Exercise >>
Wherever the string "moment" appears in the entries below, return the line that holds it.

Data records >>

NaTi2N3 (P-3m1) by DFT-r2SCAN -> net moment 0.0 μB per atom
LuCuAs2 (P4/nmm) by DFT-r2SCAN -> net moment 0.0 μB per atom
[WC] HfRu₂B₂ (hafnium ruthenium boride) in I4/mmm, pressurized to 12 GPa: density of states within about 0.2 eV of the Fermi level = 0.582 states/eV per atom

First-principles data

Q: What does r2SCAN give for monoclinic Al2S3 (aluminum sulfide) (C2/m)?
A: The volume is 19 Å³/atom.

Task: estimate the r2SCAN+U result for rhombohedral BaLi2Mg6O20Ti6 (R-3).
Answer: volume 11 Å³/atom

Q: What does r2SCAN give for Ca3NF3 (Pm-3m)?
A: The volume is 16 Å³/atom.

Task: estimate the r2SCAN result for tetragonal AlBCuN4P (I-4).
Answer: volume 9 Å³/atom

Q: What does r2SCAN give for orthorhombic AgLaPd5S8Th (Pmmm)?
A: The volume is 20 Å³/atom.

Q: What does r2SCAN give for VNiSi (P4/nmm)?
A: The volume is 12 Å³/atom.

Q: What does r2SCAN+rVV10 give for monoclinic Na3Ba2Th3F18 (sodium barium thorium fluoride) (Cm)?
A: The volume is 15 Å³/atom.

Task: estimate the HSEsol result for monoclinic Mg5O4Te (C2).
Answer: volume 18 Å³/atom

Q: What does r2SCAN give for HfSn2O6 (Cmmm)?
A: The volume is 12 Å³/atom.

Task: estimate the r2SCAN+rVV10 result for CsPt2Se3 (R-3m).
Answer: volume 28 Å³/atom

Task: estimate the r2SCAN result for trigonal Ta2Pd2C (tantalum palladium carbide) (P-3m1).
Answer: volume 14 Å³/atom

Q: What does r2SCAN give for tetragonal HfFe2Si2 (hafnium iron silicide) (I4/mmm) (nonmagnetic calculation)?
A: The volume is 13 Å³/atom.

Task: estimate the r2SCAN+rVV10 result for tetragonal ZnCoS2 (zinc cobalt sulfide) (I-42d).
Answer: volume 19 Å³/atom

Task: estimate the r2SCAN result for orthorhombic Ga8Al7PbAs16 (gallium aluminum lead arsenide) (Fmm2).
Answer: volume 23 Å³/atom

Task: estimate the r2SCAN result for triclinic In17Mo2NbO36Tc (P1).
Answer: volume 12 Å³/atom

Q: What does r2SCAN give for triclinic MnO28Sn2V8W (P-1)?
A: The volume is 16 Å³/atom.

DFT results

Within r²SCAN, monoclinic TaNb$_{2}$SiGe$_{5}$ (space group C2) is found to have a volume of 15.8 Å³/atom.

Simulation summary

Cd4Se3Te (Cm) by HSE06@PBE -> computed VBM–CBM gap 1.07 eV
(110) bcc W surface, 20.1 Å thick film by DFT (PBEsol) -> computed VBM–CBM gap 0.00 eV [experimental value: bulk W (Im-3m): band gap 0 eV (a metal, no gap)]
Ge4STe3, two-dimensional (2D) nanosheet by HSE06 hybrid DFT -> computed VBM–CBM gap 0.91 eV
elpasolite Cs2NaScF6 (Fm-3m) by r2SCAN meta-GGA -> computed VBM–CBM gap 7.78 eV
(11-20) GeSi2 surface (P3m1), d_slab = 3.9 Å, hydrogen termination by HSEsol -> computed VBM–CBM gap 2.83 eV
GaK3P2 (C2/c) by optB88-vdW -> computed VBM–CBM gap 1.16 eV
Th2SiGe (Pmc21) by DFT (PBEsol) -> computed VBM–CBM gap 0.00 eV
AlGa7Te2Se2S4, sheet by r2SCAN meta-GGA -> computed VBM–CBM gap 2.02 eV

Solution to the problem >>
NaTi2N3 (P-3m1) by DFT-r2SCAN -> net moment 0.0 μB per atom
LuCuAs2 (P4/nmm) by DFT-r2SCAN -> net moment 0.0 μB per atom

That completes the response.